Go to the line containing "r²SCAN+rVV10//rev-vdW-DF2 run on" in the records below and print it and every following line exactly, on through the line containing "optB88-vdW//rev-vdW-DF2 run on", then stop.

Stored dataset items
※ ※ ※
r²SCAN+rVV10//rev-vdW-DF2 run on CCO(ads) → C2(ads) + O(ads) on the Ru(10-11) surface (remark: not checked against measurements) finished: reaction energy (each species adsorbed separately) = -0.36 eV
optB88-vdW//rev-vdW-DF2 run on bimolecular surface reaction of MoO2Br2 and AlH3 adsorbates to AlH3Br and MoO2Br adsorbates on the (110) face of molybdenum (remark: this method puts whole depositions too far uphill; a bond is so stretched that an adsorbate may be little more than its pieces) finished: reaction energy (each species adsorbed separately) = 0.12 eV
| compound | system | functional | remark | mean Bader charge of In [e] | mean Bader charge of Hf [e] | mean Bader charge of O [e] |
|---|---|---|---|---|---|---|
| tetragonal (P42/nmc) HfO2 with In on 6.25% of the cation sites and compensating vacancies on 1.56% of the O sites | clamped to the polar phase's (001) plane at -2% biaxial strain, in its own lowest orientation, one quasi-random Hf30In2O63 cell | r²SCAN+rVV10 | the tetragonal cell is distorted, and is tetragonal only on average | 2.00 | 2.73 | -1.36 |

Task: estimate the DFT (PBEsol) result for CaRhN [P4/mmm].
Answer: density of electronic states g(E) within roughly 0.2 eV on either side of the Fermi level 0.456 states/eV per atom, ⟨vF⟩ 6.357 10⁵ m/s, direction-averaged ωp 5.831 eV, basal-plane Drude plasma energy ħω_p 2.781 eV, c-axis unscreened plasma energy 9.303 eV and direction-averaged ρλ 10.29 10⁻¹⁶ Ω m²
※ ※ ※
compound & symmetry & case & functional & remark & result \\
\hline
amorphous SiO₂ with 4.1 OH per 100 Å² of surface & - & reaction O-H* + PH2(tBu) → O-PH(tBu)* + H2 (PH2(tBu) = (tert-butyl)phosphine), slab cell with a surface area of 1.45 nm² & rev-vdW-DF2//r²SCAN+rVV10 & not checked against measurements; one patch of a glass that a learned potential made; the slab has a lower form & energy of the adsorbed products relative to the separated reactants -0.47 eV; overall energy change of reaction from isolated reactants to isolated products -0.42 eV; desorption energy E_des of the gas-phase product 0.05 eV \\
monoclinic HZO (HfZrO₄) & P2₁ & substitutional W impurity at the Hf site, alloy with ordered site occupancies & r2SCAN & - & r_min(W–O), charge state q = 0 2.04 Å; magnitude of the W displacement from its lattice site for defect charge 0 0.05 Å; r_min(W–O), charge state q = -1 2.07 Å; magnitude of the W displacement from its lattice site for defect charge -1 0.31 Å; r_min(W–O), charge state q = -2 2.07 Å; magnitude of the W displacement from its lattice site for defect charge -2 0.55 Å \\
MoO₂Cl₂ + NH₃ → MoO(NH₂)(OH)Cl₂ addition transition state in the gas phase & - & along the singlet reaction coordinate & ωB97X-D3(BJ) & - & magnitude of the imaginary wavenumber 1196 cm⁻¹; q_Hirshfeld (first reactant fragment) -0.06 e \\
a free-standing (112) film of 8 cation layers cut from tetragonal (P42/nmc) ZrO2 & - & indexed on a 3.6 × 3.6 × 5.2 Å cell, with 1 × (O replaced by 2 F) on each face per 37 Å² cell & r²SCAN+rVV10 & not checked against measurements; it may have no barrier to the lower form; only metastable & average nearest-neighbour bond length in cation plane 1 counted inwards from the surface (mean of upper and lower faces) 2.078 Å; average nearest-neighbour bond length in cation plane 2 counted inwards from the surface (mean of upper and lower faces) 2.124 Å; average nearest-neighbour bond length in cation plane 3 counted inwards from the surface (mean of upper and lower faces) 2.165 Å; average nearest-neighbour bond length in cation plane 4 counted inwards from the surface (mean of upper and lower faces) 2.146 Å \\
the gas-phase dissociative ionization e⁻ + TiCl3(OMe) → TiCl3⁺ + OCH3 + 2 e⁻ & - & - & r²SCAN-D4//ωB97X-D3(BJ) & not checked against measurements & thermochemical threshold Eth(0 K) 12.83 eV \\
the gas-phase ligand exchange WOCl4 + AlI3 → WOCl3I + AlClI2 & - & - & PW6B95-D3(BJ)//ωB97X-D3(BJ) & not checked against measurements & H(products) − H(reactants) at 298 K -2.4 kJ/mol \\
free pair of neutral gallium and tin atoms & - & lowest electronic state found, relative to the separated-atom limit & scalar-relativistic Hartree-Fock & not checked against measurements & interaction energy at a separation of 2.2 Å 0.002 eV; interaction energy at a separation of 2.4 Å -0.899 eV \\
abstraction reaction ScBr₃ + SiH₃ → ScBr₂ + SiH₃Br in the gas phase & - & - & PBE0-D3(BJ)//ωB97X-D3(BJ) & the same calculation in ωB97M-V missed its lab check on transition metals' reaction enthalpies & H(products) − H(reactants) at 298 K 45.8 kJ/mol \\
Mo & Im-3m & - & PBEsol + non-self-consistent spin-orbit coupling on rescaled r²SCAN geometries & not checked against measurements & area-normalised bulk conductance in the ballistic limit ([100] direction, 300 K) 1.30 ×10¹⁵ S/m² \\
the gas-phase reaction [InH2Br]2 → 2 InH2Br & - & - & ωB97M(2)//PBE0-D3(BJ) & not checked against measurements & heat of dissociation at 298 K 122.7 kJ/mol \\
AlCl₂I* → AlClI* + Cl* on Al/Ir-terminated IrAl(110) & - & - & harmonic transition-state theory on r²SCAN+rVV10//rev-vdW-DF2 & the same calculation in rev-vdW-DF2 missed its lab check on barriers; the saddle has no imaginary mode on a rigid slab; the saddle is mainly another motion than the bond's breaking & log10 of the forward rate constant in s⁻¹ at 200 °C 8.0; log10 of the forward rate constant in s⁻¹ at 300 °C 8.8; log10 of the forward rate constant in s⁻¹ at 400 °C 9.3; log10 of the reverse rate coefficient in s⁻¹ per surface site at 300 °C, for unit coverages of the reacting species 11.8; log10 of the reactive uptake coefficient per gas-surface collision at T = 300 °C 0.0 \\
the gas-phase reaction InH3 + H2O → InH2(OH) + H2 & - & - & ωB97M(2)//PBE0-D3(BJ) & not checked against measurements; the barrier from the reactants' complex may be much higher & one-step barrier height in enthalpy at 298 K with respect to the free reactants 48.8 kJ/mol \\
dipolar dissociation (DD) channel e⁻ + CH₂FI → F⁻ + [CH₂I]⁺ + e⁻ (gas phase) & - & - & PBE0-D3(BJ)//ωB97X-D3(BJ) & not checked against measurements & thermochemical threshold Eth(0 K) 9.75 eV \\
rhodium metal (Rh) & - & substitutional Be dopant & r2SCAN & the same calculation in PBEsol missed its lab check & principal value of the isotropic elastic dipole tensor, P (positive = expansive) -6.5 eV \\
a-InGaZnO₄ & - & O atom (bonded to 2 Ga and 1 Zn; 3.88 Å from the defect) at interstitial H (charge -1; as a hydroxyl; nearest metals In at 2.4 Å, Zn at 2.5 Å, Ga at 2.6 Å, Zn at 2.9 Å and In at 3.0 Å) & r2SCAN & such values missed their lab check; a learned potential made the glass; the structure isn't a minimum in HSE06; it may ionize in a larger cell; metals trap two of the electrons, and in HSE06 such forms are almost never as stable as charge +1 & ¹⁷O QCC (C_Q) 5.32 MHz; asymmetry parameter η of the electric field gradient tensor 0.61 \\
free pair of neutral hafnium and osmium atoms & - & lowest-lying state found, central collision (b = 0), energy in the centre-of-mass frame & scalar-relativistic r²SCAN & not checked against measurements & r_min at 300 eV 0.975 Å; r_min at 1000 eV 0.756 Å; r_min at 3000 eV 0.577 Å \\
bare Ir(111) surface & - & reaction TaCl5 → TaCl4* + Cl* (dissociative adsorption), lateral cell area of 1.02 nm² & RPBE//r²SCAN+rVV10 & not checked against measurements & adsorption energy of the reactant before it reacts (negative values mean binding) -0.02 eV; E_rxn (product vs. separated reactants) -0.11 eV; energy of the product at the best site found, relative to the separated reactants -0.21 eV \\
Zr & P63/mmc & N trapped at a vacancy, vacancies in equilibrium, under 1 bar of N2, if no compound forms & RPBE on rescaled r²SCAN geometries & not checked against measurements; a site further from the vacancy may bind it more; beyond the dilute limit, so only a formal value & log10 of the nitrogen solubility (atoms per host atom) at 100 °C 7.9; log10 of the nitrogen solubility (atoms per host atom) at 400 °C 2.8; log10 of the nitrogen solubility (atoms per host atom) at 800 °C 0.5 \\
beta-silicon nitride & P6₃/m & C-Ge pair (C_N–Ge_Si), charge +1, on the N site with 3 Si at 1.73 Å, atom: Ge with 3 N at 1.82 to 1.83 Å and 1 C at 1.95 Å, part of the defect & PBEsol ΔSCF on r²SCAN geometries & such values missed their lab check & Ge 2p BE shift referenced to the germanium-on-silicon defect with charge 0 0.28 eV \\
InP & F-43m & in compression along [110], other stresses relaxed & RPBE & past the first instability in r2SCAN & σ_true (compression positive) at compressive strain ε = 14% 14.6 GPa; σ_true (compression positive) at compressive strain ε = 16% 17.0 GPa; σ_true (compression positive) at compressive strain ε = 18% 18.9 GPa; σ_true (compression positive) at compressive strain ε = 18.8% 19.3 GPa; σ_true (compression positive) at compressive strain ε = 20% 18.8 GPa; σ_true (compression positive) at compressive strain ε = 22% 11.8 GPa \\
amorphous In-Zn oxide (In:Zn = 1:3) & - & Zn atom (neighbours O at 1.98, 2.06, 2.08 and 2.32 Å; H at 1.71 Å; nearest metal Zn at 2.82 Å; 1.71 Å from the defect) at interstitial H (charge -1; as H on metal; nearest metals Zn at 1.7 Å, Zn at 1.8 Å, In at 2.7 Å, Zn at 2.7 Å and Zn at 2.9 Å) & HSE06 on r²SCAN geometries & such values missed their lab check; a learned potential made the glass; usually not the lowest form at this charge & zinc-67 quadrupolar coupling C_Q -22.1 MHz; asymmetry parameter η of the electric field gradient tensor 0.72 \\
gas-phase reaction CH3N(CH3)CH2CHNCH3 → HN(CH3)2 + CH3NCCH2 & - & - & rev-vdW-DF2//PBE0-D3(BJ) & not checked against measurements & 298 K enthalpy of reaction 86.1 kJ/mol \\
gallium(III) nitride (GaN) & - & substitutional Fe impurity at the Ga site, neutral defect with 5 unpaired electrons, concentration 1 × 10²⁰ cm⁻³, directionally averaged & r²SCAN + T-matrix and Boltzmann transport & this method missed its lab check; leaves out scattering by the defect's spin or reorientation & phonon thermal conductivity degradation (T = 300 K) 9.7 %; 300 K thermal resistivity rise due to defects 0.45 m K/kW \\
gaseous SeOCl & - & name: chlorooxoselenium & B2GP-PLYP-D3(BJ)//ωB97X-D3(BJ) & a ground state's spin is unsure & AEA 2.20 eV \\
※ ※ ※
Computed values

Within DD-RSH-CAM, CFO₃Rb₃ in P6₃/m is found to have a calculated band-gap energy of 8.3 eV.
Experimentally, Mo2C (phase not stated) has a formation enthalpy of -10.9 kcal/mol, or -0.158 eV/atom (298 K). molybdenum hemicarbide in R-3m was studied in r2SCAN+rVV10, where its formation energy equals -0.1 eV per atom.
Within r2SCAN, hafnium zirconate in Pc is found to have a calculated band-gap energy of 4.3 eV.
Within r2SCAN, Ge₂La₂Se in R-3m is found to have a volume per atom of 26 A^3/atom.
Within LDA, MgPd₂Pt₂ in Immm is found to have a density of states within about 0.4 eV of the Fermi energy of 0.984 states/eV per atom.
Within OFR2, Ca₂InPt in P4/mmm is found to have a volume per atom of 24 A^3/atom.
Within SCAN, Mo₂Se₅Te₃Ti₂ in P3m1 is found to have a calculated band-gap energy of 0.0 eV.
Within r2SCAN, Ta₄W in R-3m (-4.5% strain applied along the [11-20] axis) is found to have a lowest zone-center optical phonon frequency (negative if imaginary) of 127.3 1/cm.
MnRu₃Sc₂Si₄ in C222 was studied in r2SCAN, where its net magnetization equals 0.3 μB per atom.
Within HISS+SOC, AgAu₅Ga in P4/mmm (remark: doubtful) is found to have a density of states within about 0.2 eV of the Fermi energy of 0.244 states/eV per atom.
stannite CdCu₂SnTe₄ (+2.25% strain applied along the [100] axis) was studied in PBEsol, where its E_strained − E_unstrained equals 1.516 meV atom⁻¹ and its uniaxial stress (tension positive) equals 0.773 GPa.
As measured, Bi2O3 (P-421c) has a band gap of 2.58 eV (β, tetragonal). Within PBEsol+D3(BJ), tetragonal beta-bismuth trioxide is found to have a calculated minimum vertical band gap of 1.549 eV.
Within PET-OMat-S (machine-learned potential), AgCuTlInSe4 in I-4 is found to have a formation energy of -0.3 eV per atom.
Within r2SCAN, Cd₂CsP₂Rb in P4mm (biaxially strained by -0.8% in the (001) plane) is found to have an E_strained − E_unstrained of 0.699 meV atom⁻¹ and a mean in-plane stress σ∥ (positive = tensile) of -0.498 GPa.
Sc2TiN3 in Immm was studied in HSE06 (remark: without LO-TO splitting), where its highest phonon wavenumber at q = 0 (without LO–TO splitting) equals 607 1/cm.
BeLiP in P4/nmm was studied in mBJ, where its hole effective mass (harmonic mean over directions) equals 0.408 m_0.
※ ※ ※
Output of the exercise:
r²SCAN+rVV10//rev-vdW-DF2 run on CCO(ads) → C2(ads) + O(ads) on the Ru(10-11) surface (remark: not checked against measurements) finished: reaction energy (each species adsorbed separately) = -0.36 eV
optB88-vdW//rev-vdW-DF2 run on bimolecular surface reaction of MoO2Br2 and AlH3 adsorbates to AlH3Br and MoO2Br adsorbates on the (110) face of molybdenum (remark: this method puts whole depositions too far uphill; a bond is so stretched that an adsorbate may be little more than its pieces) finished: reaction energy (each species adsorbed separately) = 0.12 eV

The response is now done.